Everything from the line containing "Sn -2.057 -3.518 14.743" to the end of the records must be restated word for word, and nothing else.
════
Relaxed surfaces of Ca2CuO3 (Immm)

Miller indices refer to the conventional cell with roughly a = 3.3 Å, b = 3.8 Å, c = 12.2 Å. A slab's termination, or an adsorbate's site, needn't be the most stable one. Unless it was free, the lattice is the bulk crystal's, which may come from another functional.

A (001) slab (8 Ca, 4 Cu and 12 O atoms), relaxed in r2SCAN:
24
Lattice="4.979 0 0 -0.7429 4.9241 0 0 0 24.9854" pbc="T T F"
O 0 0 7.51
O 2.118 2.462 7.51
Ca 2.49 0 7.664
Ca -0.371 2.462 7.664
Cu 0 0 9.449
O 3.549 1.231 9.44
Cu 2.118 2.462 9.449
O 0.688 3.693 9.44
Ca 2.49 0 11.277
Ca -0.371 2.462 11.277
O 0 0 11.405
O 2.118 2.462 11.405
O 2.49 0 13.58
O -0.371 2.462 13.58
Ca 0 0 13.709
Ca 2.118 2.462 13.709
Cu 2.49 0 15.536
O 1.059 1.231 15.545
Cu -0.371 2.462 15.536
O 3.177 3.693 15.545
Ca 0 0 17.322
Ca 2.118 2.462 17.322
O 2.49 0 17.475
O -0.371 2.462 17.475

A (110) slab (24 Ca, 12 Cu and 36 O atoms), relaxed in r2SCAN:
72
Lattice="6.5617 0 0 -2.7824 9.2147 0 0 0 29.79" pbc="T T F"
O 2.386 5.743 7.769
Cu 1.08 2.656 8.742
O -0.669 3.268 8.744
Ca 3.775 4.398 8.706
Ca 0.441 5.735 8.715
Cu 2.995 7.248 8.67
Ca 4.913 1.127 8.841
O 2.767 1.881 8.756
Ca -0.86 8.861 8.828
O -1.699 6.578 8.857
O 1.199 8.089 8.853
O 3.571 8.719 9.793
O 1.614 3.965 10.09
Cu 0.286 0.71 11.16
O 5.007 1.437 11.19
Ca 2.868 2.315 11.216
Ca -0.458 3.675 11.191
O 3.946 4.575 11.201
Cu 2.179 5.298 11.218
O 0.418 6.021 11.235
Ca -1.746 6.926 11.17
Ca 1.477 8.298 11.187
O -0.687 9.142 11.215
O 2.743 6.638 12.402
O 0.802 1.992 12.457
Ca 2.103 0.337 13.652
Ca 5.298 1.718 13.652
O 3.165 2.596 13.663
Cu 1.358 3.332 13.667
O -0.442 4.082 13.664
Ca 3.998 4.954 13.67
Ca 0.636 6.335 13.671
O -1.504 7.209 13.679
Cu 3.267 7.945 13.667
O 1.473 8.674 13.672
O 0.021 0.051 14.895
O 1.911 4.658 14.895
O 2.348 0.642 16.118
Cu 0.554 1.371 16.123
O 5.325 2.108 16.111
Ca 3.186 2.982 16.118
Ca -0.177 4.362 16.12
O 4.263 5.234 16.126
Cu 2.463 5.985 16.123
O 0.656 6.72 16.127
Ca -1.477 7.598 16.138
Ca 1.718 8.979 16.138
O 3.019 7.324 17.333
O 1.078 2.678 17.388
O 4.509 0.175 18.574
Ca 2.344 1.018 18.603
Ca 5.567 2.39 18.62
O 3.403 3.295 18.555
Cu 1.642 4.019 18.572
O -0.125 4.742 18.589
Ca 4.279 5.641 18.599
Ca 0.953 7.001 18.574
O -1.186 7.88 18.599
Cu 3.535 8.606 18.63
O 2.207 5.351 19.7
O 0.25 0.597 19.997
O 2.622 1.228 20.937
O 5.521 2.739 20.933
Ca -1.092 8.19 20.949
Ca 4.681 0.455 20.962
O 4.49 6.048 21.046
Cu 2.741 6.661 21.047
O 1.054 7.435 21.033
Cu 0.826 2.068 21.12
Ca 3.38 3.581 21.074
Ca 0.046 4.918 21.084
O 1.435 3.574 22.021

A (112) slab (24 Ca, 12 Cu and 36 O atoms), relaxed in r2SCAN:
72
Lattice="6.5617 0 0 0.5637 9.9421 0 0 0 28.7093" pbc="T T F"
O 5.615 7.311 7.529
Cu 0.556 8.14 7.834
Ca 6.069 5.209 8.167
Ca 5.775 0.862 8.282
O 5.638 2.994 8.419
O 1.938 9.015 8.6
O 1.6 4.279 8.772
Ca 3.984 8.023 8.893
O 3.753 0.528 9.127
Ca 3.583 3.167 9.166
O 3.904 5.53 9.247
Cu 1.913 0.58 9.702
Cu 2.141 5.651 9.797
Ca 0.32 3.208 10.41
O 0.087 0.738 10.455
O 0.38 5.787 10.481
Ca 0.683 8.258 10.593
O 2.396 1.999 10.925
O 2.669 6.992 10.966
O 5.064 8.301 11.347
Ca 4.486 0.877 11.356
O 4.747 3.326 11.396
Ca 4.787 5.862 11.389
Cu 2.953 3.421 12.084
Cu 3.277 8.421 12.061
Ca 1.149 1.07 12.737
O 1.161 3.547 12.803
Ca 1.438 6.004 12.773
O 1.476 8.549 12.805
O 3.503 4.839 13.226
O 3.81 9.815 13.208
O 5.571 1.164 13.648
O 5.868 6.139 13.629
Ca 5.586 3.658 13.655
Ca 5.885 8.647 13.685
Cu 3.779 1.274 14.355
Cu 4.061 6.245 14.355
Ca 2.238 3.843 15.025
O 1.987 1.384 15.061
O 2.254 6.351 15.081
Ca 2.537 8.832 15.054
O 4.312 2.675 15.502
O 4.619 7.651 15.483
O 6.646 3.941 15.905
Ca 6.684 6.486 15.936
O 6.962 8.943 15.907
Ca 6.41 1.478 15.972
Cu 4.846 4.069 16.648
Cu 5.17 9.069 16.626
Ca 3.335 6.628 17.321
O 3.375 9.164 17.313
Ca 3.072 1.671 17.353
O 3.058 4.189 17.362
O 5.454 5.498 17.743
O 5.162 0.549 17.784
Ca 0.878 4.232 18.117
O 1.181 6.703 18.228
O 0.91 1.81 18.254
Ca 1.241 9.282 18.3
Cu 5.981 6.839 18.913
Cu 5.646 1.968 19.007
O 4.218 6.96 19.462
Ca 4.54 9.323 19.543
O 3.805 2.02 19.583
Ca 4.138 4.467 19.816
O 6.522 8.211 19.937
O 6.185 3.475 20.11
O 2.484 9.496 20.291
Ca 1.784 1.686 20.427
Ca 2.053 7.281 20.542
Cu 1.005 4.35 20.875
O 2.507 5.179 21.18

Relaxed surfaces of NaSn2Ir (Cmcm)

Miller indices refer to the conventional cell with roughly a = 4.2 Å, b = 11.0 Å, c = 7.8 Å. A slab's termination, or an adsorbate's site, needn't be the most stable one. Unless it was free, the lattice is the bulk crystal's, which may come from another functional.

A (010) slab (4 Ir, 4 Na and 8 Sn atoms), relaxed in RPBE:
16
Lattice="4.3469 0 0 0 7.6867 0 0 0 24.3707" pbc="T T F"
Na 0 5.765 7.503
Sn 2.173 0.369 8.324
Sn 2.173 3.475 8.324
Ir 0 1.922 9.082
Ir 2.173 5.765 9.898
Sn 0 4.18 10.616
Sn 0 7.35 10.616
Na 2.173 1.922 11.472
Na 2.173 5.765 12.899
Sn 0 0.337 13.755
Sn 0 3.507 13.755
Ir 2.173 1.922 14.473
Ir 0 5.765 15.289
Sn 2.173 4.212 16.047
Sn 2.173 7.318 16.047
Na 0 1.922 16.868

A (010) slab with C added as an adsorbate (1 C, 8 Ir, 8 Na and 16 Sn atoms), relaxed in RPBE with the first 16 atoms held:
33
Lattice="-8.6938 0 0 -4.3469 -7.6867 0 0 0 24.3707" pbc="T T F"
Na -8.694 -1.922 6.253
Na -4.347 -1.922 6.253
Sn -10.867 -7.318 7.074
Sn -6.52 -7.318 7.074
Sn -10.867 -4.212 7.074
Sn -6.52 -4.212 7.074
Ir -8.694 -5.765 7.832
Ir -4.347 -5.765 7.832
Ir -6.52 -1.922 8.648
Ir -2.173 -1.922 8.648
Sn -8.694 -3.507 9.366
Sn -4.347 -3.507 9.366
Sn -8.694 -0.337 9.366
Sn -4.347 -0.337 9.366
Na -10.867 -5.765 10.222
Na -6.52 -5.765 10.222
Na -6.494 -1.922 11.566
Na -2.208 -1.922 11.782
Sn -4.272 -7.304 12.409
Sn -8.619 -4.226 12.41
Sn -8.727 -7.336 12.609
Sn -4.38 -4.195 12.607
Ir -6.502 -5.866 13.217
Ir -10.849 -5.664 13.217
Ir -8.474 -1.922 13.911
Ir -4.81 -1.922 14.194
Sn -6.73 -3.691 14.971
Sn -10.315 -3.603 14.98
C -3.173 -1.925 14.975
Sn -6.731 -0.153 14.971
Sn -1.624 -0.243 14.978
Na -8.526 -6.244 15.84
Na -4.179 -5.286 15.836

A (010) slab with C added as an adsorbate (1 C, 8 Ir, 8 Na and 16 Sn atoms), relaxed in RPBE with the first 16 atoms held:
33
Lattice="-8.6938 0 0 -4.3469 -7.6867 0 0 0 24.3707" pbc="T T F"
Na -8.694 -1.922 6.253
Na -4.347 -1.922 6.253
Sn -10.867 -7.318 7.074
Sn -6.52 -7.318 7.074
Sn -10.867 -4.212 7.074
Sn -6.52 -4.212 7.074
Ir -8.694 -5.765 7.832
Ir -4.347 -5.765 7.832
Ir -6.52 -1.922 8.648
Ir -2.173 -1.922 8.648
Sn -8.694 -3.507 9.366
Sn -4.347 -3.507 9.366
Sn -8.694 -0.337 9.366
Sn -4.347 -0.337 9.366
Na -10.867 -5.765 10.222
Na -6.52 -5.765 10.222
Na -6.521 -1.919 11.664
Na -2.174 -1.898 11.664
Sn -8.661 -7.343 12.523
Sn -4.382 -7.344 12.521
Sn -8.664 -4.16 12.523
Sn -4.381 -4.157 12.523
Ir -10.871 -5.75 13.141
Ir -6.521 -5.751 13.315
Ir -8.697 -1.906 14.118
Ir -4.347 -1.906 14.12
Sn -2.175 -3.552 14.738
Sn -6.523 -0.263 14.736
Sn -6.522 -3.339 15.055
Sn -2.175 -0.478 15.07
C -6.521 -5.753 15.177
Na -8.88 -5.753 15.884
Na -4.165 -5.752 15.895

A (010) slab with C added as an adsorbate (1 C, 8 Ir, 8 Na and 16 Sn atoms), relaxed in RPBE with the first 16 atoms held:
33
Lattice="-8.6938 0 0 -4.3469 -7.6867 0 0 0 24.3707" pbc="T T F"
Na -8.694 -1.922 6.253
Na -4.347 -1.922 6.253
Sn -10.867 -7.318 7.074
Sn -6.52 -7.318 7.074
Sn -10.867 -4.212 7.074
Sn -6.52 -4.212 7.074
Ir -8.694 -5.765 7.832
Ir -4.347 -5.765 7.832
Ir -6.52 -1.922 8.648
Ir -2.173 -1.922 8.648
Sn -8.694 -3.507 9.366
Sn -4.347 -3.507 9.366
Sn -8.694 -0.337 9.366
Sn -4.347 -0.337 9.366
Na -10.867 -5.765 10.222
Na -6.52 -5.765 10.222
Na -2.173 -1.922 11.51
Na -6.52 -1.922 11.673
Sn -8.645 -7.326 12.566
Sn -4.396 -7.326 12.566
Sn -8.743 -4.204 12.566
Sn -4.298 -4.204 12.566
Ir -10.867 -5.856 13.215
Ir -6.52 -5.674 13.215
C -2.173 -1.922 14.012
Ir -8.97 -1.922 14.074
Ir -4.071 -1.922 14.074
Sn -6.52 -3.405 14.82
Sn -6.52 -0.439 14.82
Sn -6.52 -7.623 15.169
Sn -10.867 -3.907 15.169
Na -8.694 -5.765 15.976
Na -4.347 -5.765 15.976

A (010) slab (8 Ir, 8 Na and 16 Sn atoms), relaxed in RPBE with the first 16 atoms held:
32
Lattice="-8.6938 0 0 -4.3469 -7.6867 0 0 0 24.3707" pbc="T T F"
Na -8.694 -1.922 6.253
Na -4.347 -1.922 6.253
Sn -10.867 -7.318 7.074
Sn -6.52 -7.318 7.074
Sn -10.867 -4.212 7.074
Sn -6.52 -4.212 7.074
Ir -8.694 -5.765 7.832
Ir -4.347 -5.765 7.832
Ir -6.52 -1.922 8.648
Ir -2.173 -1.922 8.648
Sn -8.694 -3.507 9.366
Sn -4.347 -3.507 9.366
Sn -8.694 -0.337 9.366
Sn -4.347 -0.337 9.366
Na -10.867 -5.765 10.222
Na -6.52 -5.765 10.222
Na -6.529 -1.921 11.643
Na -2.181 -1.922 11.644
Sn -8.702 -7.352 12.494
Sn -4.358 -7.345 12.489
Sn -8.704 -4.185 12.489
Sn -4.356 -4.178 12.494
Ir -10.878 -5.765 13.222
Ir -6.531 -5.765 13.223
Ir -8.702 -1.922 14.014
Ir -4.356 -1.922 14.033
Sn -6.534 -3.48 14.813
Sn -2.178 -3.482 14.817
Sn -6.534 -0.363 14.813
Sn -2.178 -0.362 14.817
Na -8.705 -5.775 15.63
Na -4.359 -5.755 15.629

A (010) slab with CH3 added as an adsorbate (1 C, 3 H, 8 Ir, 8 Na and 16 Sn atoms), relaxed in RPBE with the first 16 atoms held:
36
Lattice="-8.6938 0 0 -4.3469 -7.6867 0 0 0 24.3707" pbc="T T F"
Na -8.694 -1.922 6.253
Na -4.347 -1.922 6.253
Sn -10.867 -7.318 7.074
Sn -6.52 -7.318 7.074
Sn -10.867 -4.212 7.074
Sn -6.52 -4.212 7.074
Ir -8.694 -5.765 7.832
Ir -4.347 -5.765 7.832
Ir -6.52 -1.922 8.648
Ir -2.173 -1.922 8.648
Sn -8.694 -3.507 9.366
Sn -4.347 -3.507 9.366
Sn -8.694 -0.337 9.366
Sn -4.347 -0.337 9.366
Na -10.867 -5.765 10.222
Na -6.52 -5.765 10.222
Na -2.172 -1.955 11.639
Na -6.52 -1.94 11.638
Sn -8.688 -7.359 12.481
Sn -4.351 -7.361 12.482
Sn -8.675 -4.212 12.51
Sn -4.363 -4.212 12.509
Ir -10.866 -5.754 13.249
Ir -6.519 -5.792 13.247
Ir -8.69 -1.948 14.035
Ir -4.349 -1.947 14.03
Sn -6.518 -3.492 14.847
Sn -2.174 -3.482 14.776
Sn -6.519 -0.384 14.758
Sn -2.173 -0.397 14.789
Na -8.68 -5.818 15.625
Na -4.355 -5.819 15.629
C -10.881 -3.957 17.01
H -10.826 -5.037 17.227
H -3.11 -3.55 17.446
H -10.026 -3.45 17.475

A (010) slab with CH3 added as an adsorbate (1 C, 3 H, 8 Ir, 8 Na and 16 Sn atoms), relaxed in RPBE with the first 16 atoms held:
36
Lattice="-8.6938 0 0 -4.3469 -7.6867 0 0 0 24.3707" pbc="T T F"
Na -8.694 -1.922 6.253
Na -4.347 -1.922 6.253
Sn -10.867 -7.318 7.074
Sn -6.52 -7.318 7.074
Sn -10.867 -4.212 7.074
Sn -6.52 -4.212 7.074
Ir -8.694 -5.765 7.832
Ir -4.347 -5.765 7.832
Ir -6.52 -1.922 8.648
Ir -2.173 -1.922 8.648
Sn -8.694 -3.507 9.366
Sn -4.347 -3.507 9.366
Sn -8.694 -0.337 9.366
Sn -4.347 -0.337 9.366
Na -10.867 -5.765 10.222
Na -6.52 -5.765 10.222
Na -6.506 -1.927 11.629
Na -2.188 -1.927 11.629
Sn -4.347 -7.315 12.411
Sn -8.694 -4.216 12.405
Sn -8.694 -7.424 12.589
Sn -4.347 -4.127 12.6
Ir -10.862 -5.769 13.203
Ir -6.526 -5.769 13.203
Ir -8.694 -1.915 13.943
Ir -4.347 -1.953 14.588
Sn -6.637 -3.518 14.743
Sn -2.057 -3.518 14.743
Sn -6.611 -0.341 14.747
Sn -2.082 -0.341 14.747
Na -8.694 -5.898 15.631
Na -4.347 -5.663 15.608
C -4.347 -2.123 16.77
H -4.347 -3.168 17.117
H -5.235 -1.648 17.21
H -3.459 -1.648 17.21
════
• **WORKED SOLUTION**
Sn -2.057 -3.518 14.743
Sn -6.611 -0.341 14.747
Sn -2.082 -0.341 14.747
Na -8.694 -5.898 15.631
Na -4.347 -5.663 15.608
C -4.347 -2.123 16.77
H -4.347 -3.168 17.117
H -5.235 -1.648 17.21
H -3.459 -1.648 17.21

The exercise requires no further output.